Work to be completed:
Every entry below must be transcribed exactly, with no line missing.

Data records:
compound & space group & method & smallest intraband plasma frequency [eV] \\
\hline
GeRu2O5 & Immm, orthorhombic & ML-r²SCAN & 1.3 \\
Sr2NiZn2P3 & P6_3/mmc, hexagonal & ML-r²SCAN & 0.2 \\
ZrZnAl & Imma, orthorhombic & ML-r²SCAN & 2.8 \\
Au5Ge2 & Ima2, orthorhombic & ML-r²SCAN & 4.4 \\
Sr2Y2RuRh3 & P4/mmm, tetragonal & ML-r²SCAN & 4.4 \\
In2Ge6Sc & C2/m, monoclinic & ML-r²SCAN & 2.5 \\
O2Zn3La & Pmm2, orthorhombic & ML-r²SCAN & 1.4 \\
SrSc8Ag4 & I4/mmm, tetragonal & ML-r²SCAN & 1.2 \\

Task result:
compound & space group & method & smallest intraband plasma frequency [eV] \\
\hline
GeRu2O5 & Immm, orthorhombic & ML-r²SCAN & 1.3 \\
Sr2NiZn2P3 & P6_3/mmc, hexagonal & ML-r²SCAN & 0.2 \\
ZrZnAl & Imma, orthorhombic & ML-r²SCAN & 2.8 \\
Au5Ge2 & Ima2, orthorhombic & ML-r²SCAN & 4.4 \\
Sr2Y2RuRh3 & P4/mmm, tetragonal & ML-r²SCAN & 4.4 \\
In2Ge6Sc & C2/m, monoclinic & ML-r²SCAN & 2.5 \\
O2Zn3La & Pmm2, orthorhombic & ML-r²SCAN & 1.4 \\
SrSc8Ag4 & I4/mmm, tetragonal & ML-r²SCAN & 1.2 \\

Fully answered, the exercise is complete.